*YOUR GOAL*. Please retype every entry, keeping each one exactly as written.

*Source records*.
++++++++

# Output of a DFT surrogate for real and hypothetical materials

Within ML-r2SCAN+rVV10 with HSE06 band edges, Sc2O2S(0001) [P63/mmc] contacted by ScNi2(111) [Fd-3m] (remark: this method failed a lab check) is found to have an n-type barrier height of 0.61 eV. Ba4Te3S in #47 was studied in ML-r2SCAN+rVV10, where its shear modulus μ equals 20.1 GPa. a Cu2CaS2(0001) slab in #164 (from the bulk band edges) was studied in ML-r²SCAN, where its E_vac − E_VBM equals 4.69 eV. Ca on the O site in V2SrAg2BaO8 in #147 was studied in ML-r2SCAN with HSE06 band edges (remark: further charges may be stable), where its charge-state transition level (+/0) referenced to the VBM equals 2.97 eV. RhPbTeO6 in #163 was studied in ML-r²SCAN, where its shear modulus μ equals 45.7 GPa. CsSO3F (cesium fluorosulfate) in #14 was studied in ML-HSE06, on the structure from r2SCAN, where its high-frequency dielectric constant (HSE06) equals 2.12. Within ML-r²SCAN, Ti0.52Ta0.37Si0.11O2.185 glass (remark: a learned potential made the glass) is found to have an energy of formation per atom of -2.82 eV atom⁻¹. Within ML-r2SCAN+rVV10, CoAl(110) on W2C(101) (remark: this method failed a lab check) is found to have a work of separation (WoS) of 3.79 J/m^2. The (20-25) surface of Ta2B2C in R-3m was studied in ML-r²SCAN, where its surface energy equals 2.26 J/m^2. Within ML-r2SCAN with HSE06 band edges, GaN(0001) contacted by LaS (remark: this method failed a lab check) is found to have an n-type barrier height of 0.26 eV. As vacancy in LaZn3As3 in P63/mmc was studied in ML-r2SCAN with HSE06 band edges (remark: further charges may be stable), where its charge-state transition level (0/-) referenced to the VBM equals 0.54 eV. BeB2HfN4 in #7 was studied in ML-r²SCAN, where its ε_∞ (r2SCAN) equals 5.91.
{"formula": "cubic AlZn2GeC4", "sg": "Fm-3m, #225", "xc": "ML-DFT-r2SCAN", "electron-phonon resistivity at 300 K [μΩ-cm]": 16}
{"formula": "monoclinic AuAl2", "sg": "P2, #3", "xc": "ML-DFT-r2SCAN", "formation energy [eV/atom]": -0.4}
{"formula": "trigonal Y2Cr3CoSiPt", "sg": "P-3m1, #164", "xc": "ML-DFT-r2SCAN", "shear modulus G [GPa]": 56}
{"formula": "monoclinic Sc2GaAlO6", "sg": "P2_1/c, #14", "case": "(11-2) surface plane", "xc": "ML-DFT-r2SCAN", "VBM depth below vacuum [eV]": 6.9}
{"formula": "orthorhombic Cs2LiCl3", "sg": "Cmcm, #63", "xc": "ML-DFT-r2SCAN", "optical permittivity ε_opt": 2.5}
{"formula": "Lu2O3(110)/CdGeAs2(100) interface", "xc": "ML-r²SCAN+rVV10 with HSE06 band edges", "valence-band edge of Lu2O3 above that of CdGeAs2 [eV]": -2.8}
{"formula": "InP0.9375Sb0.0625/InAs0.9375Sb0.0625 on In0.25Ga0.75Sb(001)", "xc": "ML-HSE06+SOC", "remark": "this method failed a lab check", "valence-band edge of InP0.9375Sb0.0625 above that of InAs0.9375Sb0.0625 [eV]": -0.1}
{"formula": "Ni5Ge", "sg": "C2/m", "xc": "ML-DFT-r2SCAN", "shear modulus G [GPa]": 84}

++++++++

*EXPECTED OUTPUT*.
# Output of a DFT surrogate for real and hypothetical materials

Within ML-r2SCAN+rVV10 with HSE06 band edges, Sc2O2S(0001) [P63/mmc] contacted by ScNi2(111) [Fd-3m] (remark: this method failed a lab check) is found to have an n-type barrier height of 0.61 eV. Ba4Te3S in #47 was studied in ML-r2SCAN+rVV10, where its shear modulus μ equals 20.1 GPa. a Cu2CaS2(0001) slab in #164 (from the bulk band edges) was studied in ML-r²SCAN, where its E_vac − E_VBM equals 4.69 eV. Ca on the O site in V2SrAg2BaO8 in #147 was studied in ML-r2SCAN with HSE06 band edges (remark: further charges may be stable), where its charge-state transition level (+/0) referenced to the VBM equals 2.97 eV. RhPbTeO6 in #163 was studied in ML-r²SCAN, where its shear modulus μ equals 45.7 GPa. CsSO3F (cesium fluorosulfate) in #14 was studied in ML-HSE06, on the structure from r2SCAN, where its high-frequency dielectric constant (HSE06) equals 2.12. Within ML-r²SCAN, Ti0.52Ta0.37Si0.11O2.185 glass (remark: a learned potential made the glass) is found to have an energy of formation per atom of -2.82 eV atom⁻¹. Within ML-r2SCAN+rVV10, CoAl(110) on W2C(101) (remark: this method failed a lab check) is found to have a work of separation (WoS) of 3.79 J/m^2. The (20-25) surface of Ta2B2C in R-3m was studied in ML-r²SCAN, where its surface energy equals 2.26 J/m^2. Within ML-r2SCAN with HSE06 band edges, GaN(0001) contacted by LaS (remark: this method failed a lab check) is found to have an n-type barrier height of 0.26 eV. As vacancy in LaZn3As3 in P63/mmc was studied in ML-r2SCAN with HSE06 band edges (remark: further charges may be stable), where its charge-state transition level (0/-) referenced to the VBM equals 0.54 eV. BeB2HfN4 in #7 was studied in ML-r²SCAN, where its ε_∞ (r2SCAN) equals 5.91.
{"formula": "cubic AlZn2GeC4", "sg": "Fm-3m, #225", "xc": "ML-DFT-r2SCAN", "electron-phonon resistivity at 300 K [μΩ-cm]": 16}
{"formula": "monoclinic AuAl2", "sg": "P2, #3", "xc": "ML-DFT-r2SCAN", "formation energy [eV/atom]": -0.4}
{"formula": "trigonal Y2Cr3CoSiPt", "sg": "P-3m1, #164", "xc": "ML-DFT-r2SCAN", "shear modulus G [GPa]": 56}
{"formula": "monoclinic Sc2GaAlO6", "sg": "P2_1/c, #14", "case": "(11-2) surface plane", "xc": "ML-DFT-r2SCAN", "VBM depth below vacuum [eV]": 6.9}
{"formula": "orthorhombic Cs2LiCl3", "sg": "Cmcm, #63", "xc": "ML-DFT-r2SCAN", "optical permittivity ε_opt": 2.5}
{"formula": "Lu2O3(110)/CdGeAs2(100) interface", "xc": "ML-r²SCAN+rVV10 with HSE06 band edges", "valence-band edge of Lu2O3 above that of CdGeAs2 [eV]": -2.8}
{"formula": "InP0.9375Sb0.0625/InAs0.9375Sb0.0625 on In0.25Ga0.75Sb(001)", "xc": "ML-HSE06+SOC", "remark": "this method failed a lab check", "valence-band edge of InP0.9375Sb0.0625 above that of InAs0.9375Sb0.0625 [eV]": -0.1}
{"formula": "Ni5Ge", "sg": "C2/m", "xc": "ML-DFT-r2SCAN", "shear modulus G [GPa]": 84}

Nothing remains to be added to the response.